Your answer must match the data word for word.

• [DATA EXTRACTS]

____

Na1 0.00273 0.00135 0.00083
Na2 -0.00589 0.00720 -0.00741
Na3 -0.00004 0.00027 0.00028
Na4 -0.00529 0.00689 -0.00732
Zn1 -0.00064 -0.00071 -0.00014
Zn2 -0.00286 0.00001 0.00012
Zn3 0.00040 -0.00036 0.00051
Zn4 -0.00279 -0.00191 0.00274
Zn5 -0.00027 -0.00033 -0.00016
Zn6 0.00011 -0.00016 0.00015
Zn7 -0.00005 -0.00050 -0.00005
Zn8 -0.00012 -0.00014 -0.00021
Zn9 -0.00050 -0.00003 -0.00011
Zn10 0.00017 -0.00002 -0.00010
Zn11 -0.00028 0.00017 0.00033
Zn12 -0.00247 -0.00217 0.00193
Ag1 -0.00013 0.00019 -0.00001
Ag2 -0.00002 0.00015 0.00027
Ag3 0.00024 0.00024 0.00018
Au1 -0.00003 -0.00016 -0.00048
Au2 -0.00027 0.00022 -0.00042
Au3 -0.00028 -0.00022 0.00006
Au4 0.00020 -0.00005 0.00045
Au5 -0.01089 -0.00552 -0.00663
Au6 0.00029 0.00064 -0.00047
Au7 0.00012 -0.00027 0.00020
Au8 -0.00003 0.00034 0.00018
Au9 -0.00036 -0.00670 0.00240
Au10 -0.00561 0.00428 0.00379
Au11 0.00020 -0.00045 -0.00020
Au12 -0.00008 -0.00009 -0.00151
Au13 0.00014 0.00060 -0.00003
Au14 -0.00016 -0.00033 -0.00018
Au15 -0.00002 0.00007 0.00033
Au16 -0.00023 0.00004 0.00008
Au17 0.00023 -0.00023 0.00020
Au18 0.00016 0.00014 -0.00010
Au19 -0.00041 -0.00020 0.00009
Au20 0.00004 0.00000 -0.00019
Au21 -0.00010 -0.00031 -0.00015
Au22 0.00018 -0.00026 -0.00003
Au23 -0.00028 0.00006 -0.00022
Au24 0.00029 0.00014 0.00025
Au25 -0.00018 0.00009 -0.00035
Au26 0.00114 -0.01107 0.00347
Au27 -0.02223 -0.00972 -0.01255
Au28 0.00174 0.00020 0.00037
Au29 -0.00019 0.00002 0.00003
Au30 0.00060 -0.00100 0.00411
Au31 -0.01875 0.01270 0.00856
Au32 0.00335 -0.00022 -0.00092
Au33 0.00062 0.00049 -0.00061
Au34 -0.00014 0.00006 0.00052
Au35 0.00119 -0.00189 0.00916
Au36 -0.00017 0.00133 -0.00028
Hg1 0.00007 -0.00016 0.00011
Hg2 0.00017 0.00016 -0.00032
Hg3 0.06708 0.00588 0.00165
Tl1 0.00003 -0.00030 -0.00174
Tl2 0.00029 0.00156 -0.00043

Hg3 moved by 0.00259 0.01477 -0.00006; energy -606824.875782
Na1 -0.00180 0.01248 0.01506
Na2 -0.00615 0.00253 -0.00484
Na3 0.00000 0.00029 0.00028
Na4 -0.00595 0.00289 -0.00526
Zn1 0.00041 0.00037 0.00002
Zn2 0.00027 -0.00011 -0.00020
Zn3 0.00010 -0.00011 0.00020
Zn4 0.00290 0.00001 -0.00192
Zn5 0.00069 0.00050 0.00023
Zn6 0.00016 0.00026 -0.00064
Zn7 0.00028 0.00054 0.00012
Zn8 -0.00020 -0.00018 -0.00005
Zn9 -0.00019 0.00009 -0.00013
Zn10 0.00058 0.00091 -0.00098
Zn11 -0.00013 0.00033 0.00034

____

• [OUTPUT OF THE TASK]
Na1 0.00273 0.00135 0.00083
Na2 -0.00589 0.00720 -0.00741
Na3 -0.00004 0.00027 0.00028
Na4 -0.00529 0.00689 -0.00732
Zn1 -0.00064 -0.00071 -0.00014
Zn2 -0.00286 0.00001 0.00012
Zn3 0.00040 -0.00036 0.00051
Zn4 -0.00279 -0.00191 0.00274
Zn5 -0.00027 -0.00033 -0.00016
Zn6 0.00011 -0.00016 0.00015
Zn7 -0.00005 -0.00050 -0.00005
Zn8 -0.00012 -0.00014 -0.00021
Zn9 -0.00050 -0.00003 -0.00011
Zn10 0.00017 -0.00002 -0.00010
Zn11 -0.00028 0.00017 0.00033
Zn12 -0.00247 -0.00217 0.00193
Ag1 -0.00013 0.00019 -0.00001
Ag2 -0.00002 0.00015 0.00027
Ag3 0.00024 0.00024 0.00018
Au1 -0.00003 -0.00016 -0.00048
Au2 -0.00027 0.00022 -0.00042
Au3 -0.00028 -0.00022 0.00006
Au4 0.00020 -0.00005 0.00045
Au5 -0.01089 -0.00552 -0.00663
Au6 0.00029 0.00064 -0.00047
Au7 0.00012 -0.00027 0.00020
Au8 -0.00003 0.00034 0.00018
Au9 -0.00036 -0.00670 0.00240
Au10 -0.00561 0.00428 0.00379
Au11 0.00020 -0.00045 -0.00020
Au12 -0.00008 -0.00009 -0.00151
Au13 0.00014 0.00060 -0.00003
Au14 -0.00016 -0.00033 -0.00018
Au15 -0.00002 0.00007 0.00033
Au16 -0.00023 0.00004 0.00008
Au17 0.00023 -0.00023 0.00020
Au18 0.00016 0.00014 -0.00010
Au19 -0.00041 -0.00020 0.00009
Au20 0.00004 0.00000 -0.00019
Au21 -0.00010 -0.00031 -0.00015
Au22 0.00018 -0.00026 -0.00003
Au23 -0.00028 0.00006 -0.00022
Au24 0.00029 0.00014 0.00025
Au25 -0.00018 0.00009 -0.00035
Au26 0.00114 -0.01107 0.00347
Au27 -0.02223 -0.00972 -0.01255
Au28 0.00174 0.00020 0.00037
Au29 -0.00019 0.00002 0.00003
Au30 0.00060 -0.00100 0.00411
Au31 -0.01875 0.01270 0.00856
Au32 0.00335 -0.00022 -0.00092
Au33 0.00062 0.00049 -0.00061
Au34 -0.00014 0.00006 0.00052
Au35 0.00119 -0.00189 0.00916
Au36 -0.00017 0.00133 -0.00028
Hg1 0.00007 -0.00016 0.00011
Hg2 0.00017 0.00016 -0.00032
Hg3 0.06708 0.00588 0.00165
Tl1 0.00003 -0.00030 -0.00174
Tl2 0.00029 0.00156 -0.00043

Hg3 moved by 0.00259 0.01477 -0.00006; energy -606824.875782
Na1 -0.00180 0.01248 0.01506
Na2 -0.00615 0.00253 -0.00484
Na3 0.00000 0.00029 0.00028
Na4 -0.00595 0.00289 -0.00526
Zn1 0.00041 0.00037 0.00002
Zn2 0.00027 -0.00011 -0.00020
Zn3 0.00010 -0.00011 0.00020
Zn4 0.00290 0.00001 -0.00192
Zn5 0.00069 0.00050 0.00023
Zn6 0.00016 0.00026 -0.00064
Zn7 0.00028 0.00054 0.00012
Zn8 -0.00020 -0.00018 -0.00005
Zn9 -0.00019 0.00009 -0.00013
Zn10 0.00058 0.00091 -0.00098
Zn11 -0.00013 0.00033 0.00034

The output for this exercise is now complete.